* _Work to complete_:
Only a number is wanted here: how many lines in the entries below contain the word "level".
══════════
Surrogate-model predictions for materials that may not exist:

At the ML-r2SCAN+rVV10 level, BaSe4Y2 (space group Cmcm) shows a m_e* of 0.52 m_0.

Estimates, from a fitted model

ML-estimated formation enthalpy [eV/atom]:
V2O, -1.47
Eu3GdSiO8, -3.51
Cu3Br2O2, -0.68
AgCoSe2, -0.29
Co2As5, -0.25
CsCl2Br [R-3m], -1.27
Nd2NI3, -1.74
RuSe0.05S1.87, -0.70
KAlH2CO5, -2.06
C6I4O2, 0.03
K2Cu2O3, -1.20
strontium nitride (Sr3N2), -0.70
BaLu2NiS5, -1.91
SrCu37As11, -0.09
BIr, -0.23
LaSn1.42Pb1.58 [Pm-3m], -0.59
PtC2, 0.34
Ti2Ce3, -0.08
FeBr, -0.57
GdFeSe3, -1.22
Ho2Fe6Co5O18, -1.98
Ti0.89Ta0.11Se, -1.19
Cl5Te, -0.58
SeI, 0.02
CaCeO3 [Pnma], -3.56
SrAlSiO4F, -3.55
RbPd2F5, -1.93
MnI [P4_2/ncm], -0.49
Ni2MoSe, -0.27
La4V3O12, -3.28
K3Ba2CoBi3S9, -1.14
Sn3O8N2, -1.07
crystal & space group & functional & static dielectric constant \\
\hline
CeOBr2 & #11 & ML-r2SCANh & 16.5 \\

compound	space group	case	functional	remark	result
monoclinic Rh3InS6	#11	-	ML-r2SCAN+SOC	-	valence-band spin-splitting constant 0.0000 eV Å
monoclinic ScIn	#9	-	ML-r²SCAN	-	ρλ product along the best axis 17.0 ×10⁻¹⁶ Ω m²
orthorhombic BaAuIn4	#63	-	ML-r²SCAN	-	volume 27.1 Å³ per atom
triclinic Pd13Ga2	#2	-	ML-r²SCAN	-	stiffness coefficient c13 138 GPa
orthorhombic Nb4FeCo2Sb4	#65	-	ML-r2SCAN+D4	-	theoretical density 8.46 g/cm^3
rhombohedral BaZn27In2Pd3	#166	-	ML-r²SCAN	-	lowest of the three principal unscreened plasma energies 4.23 eV
hexagonal YV3O8	#185	-	ML-r2SCAN+U shifted to the HSE06 gap	-	direct absorption edge (α = 1 μm⁻¹) 2.31 eV
monoclinic BiPaSe2	#15	-	ML-r²SCAN	-	ε″ (interband, 3 eV) 7.01
rhombohedral Ba7Zr(AlO3)6	#148	vacancy on the O sublattice (V_{O}), in the growth that favours it most	ML-r2SCAN with HSE06 band edges	further charges may be stable	formation energy (charge +2, Fermi level at VBM) -5.73 eV
orthorhombic SrZrO3 (010) deposited on orthorhombic MgB4 (101)	-	-	ML-r2SCAN+rVV10	-	minimum interfacial distance 1.60 Å
triclinic Zn8Ti7GeN16	#1	-	ML-r2SCANh	-	total magnetic moment per atom 0.000 μB/atom
orthorhombic Sr3CuAl4O10	#29	-	ML-r2SCAN+U	-	T_Debye 499 K
hexagonal Ba4SI6	#186	-	ML-HSE06	-	refraction index 1.93
tetragonal HfPtAu	#107	-	ML-r²SCAN	-	cohesive energy with SOC 5.89 eV per atom
Ra2SnTe3	C2/c	neutral Te vacancy	ML-r2SCAN+rVV10	-	total magnetic moment change ΔM upon vacancy formation 0.000 μB
monoclinic Y4PGa2S	#10	-	ML-r2SCAN+rVV10	-	reflectivity (550 nm) 36.6 %
monoclinic C16H13N3O5	#4	-	ML-r²SCAN	-	dimensionless Fröhlich coupling strength for electrons 5.3
tetragonal LaRhPdCs2	#129	-	ML-r²SCAN	-	DOS(E_F) (with SOC) 0.388 per eV per atom
Ti2IrAl3	P63/mmc	-	ML-r²SCAN	-	Young's modulus 233 GPa
hexagonal ScHf2B6	#191	-	ML-r²SCAN	-	average imaginary part of the interband relative permittivity (800–2500 nm) 7.3
orthorhombic Ca3IrGa	#69	-	ML-r²SCAN	-	DOS(E_F) 0.548 per eV per atom
monoclinic Nd6Si2NF3	#12	-	ML-r²SCAN	-	ε″ (interband, 3 eV) 7.72
TbAuZnAs2	P3m1	-	ML-r²SCAN	-	width of the hyperbolic region 0.000 eV
amorphous Ga26Y16Se58 (at.%)	-	-	ML-r2SCAN+rVV10	a learned potential made the glass	average coordination number 4.1
monoclinic La4MnZn	#12	-	ML-r²SCAN	-	ε″ (interband, 1.25 eV) 38.1
tetragonal PtS (001) deposited on hexagonal WSe2 (0001)	-	-	ML-r2SCAN+rVV10	-	minimum interfacial distance 3.02 Å
monoclinic Hg3Mg2O11	#12	-	ML-r²SCAN	-	theoretical density 6.72 g/cm^3
rhombohedral Y3Zn2Cu3Ag	#166	-	ML-r²SCAN	-	stiffness coefficient c33 111 GPa
cubic SmGaO3	#221	-	ML-r²SCAN	-	total IR intensity 4448 km/mol
cubic Nb2MoRu	#225	-	ML-r²SCAN	-	ε″ (interband, 1.25 eV) 44.3
orthorhombic Ti3ZrIn2	#65	-	ML-r²SCAN	-	ε″ (interband, 0.5 eV) 55
cubic Zn4SeO3	#215	-	ML-r²SCAN	-	average sound velocity 2.87 km s⁻¹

Estimates, from a fitted model

For each compound: ML-estimated band gap [electronvolts]; ML-estimated Debye temperature [kelvins]
NaAlSi3S8 3.96 294
KBePS4 3.79 270
YbSbIBr3S 1.91 129
Ba2ZnP2 1.28 242
CdAg2I4 3.06 91.0
MnTl6Se4 0.85 114
Ag2ZnSn0.27Si0.73S4 2.72 254
LaK3P2 1.33 236
Na2Zn0.85Mn0.15Sn2S6 2.63 210
AsOsN 1.18 451
Ag3KSe4 1.19 156
Sn3Cs2Sb2Te10 0.75 128
Ce0.8La1.2O3 2.78 351
In5Mg4RbTe12 1.61 155
AgScCaS3 2.33 314
RbSbZnS3 2.40 192
Fe1.85Co0.15SiO4 3.23 518
LiV3Bi4O12 1.85 323
NdLiSe2 2.43 246
Ag0.004Cu0.006In2Se2S 1.83 184
CdPr2S4 2.31 245
C4H19Cs19Hg7O4Te19 1.66 111
PtRb2Cl4 (P4/mmm, #123) 2.17 148
Hg3In2S6 2.06 170
Ga2Hg2Se3I4 2.20 127
AgGa0.01In0.99Te2 0.99 157
I0.3Ru0.7S1.9 (Pa-3, #205) 1.29 420
Mo0.5W0.5O3 2.62 367
HgBiRbSe3 1.36 132
Cd0.91Cu0.09S 2.10 221
AgBaBS3 2.83 225
CaH4Br2O2 (Immm, #71) 6.14 244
## K2TlUSe4 [#10]
ML-r²SCAN+rVV10 results
spin-orbit-corrected formation energy per atom: -1.27 eV per atom

## Sc6Co5Ni3Ge13 [#99]
ML-DFT-r2SCAN results
spin-orbit-corrected formation energy per atom: -0.53 eV per atom

## Ta2SnSb3Te7O7 [#123]
ML-r²SCAN+rVV10 results
spin-orbit-corrected formation energy per atom: -1.22 eV per atom

## Ba12Au6Sn [#204]
ML-DFT-r2SCAN results
spin-orbit-corrected formation energy per atom: -0.60 eV per atom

Predictions of a model fitted to DFT for real and hypothetical materials (not first-principles results).

With ML-r²SCAN, we obtain for Sc₃MgCo₄ (R3̄m) a DOS at the Fermi level of 0.43 per eV per atom.

With ML-r²SCAN+U, we obtain for Mg₂ZnCu₂Ni₂PtO₁₁ (P4₂/nnm) a vib. free energy (100 K) of 68 meV/atom.

Calculations on Mn₂NiAg₂Pt₂Rh (I4/mmm) with ML-r²SCAN yield an asymptotic Curie temperature of 56 K.

Calculations on Fe₃Ni₃As₈P₄O₃₆ (P1̄) with ML-r²SCAN+U yield a Poisson's ratio σ of 0.28.

With ML-r²SCAN+U, we obtain for BaSrYGaO5 (Cmc21) an estimated minimum vertical gap between the valence and conduction bands of 4.1 eV.

Calculations on BaMgNiAs₂ (I4̄m2) with ML-r²SCAN (remark: probably metallic, and in good metals electrons carry most of the heat) yield a κph,min of 0.62 W/(m·K).

With ML-r²SCAN, we obtain for ScRhIn₄Ga (P4/mmm) a spectral reflectance R(λ) at 650 nm of 60 %.

Calculations on Na₂SrTi₂Nb₂Pb₄O₁₇ (P1) with ML-r²SCAN+rVV10 shifted to the HSE06 gap yield a lowest photon energy with direct absorption coefficient α_dir ≥ 10 μm⁻¹ of 3.0 eV.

RT ML-estimated formation energy of Na2PdF6 (P-3m1): -2.30 eV/atom

RT ML-estimated melting point T_m of NCl3: 195 K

Properties predicted by machine learning for materials that may not exist (not simulated directly):

tetragonal CeRh2Si2 in P4/nmm, no. 129 by ML-r2SCAN meta-GGA => K_0 157 GPa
Machine-learning estimates for possibly hypothetical materials:

Q: What does ML-r²SCAN give for BaPr2CdO5 in I4/mcm?
A: The conduction-band effective mass is 0.57 m0.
══════════
* _Answer space_:
3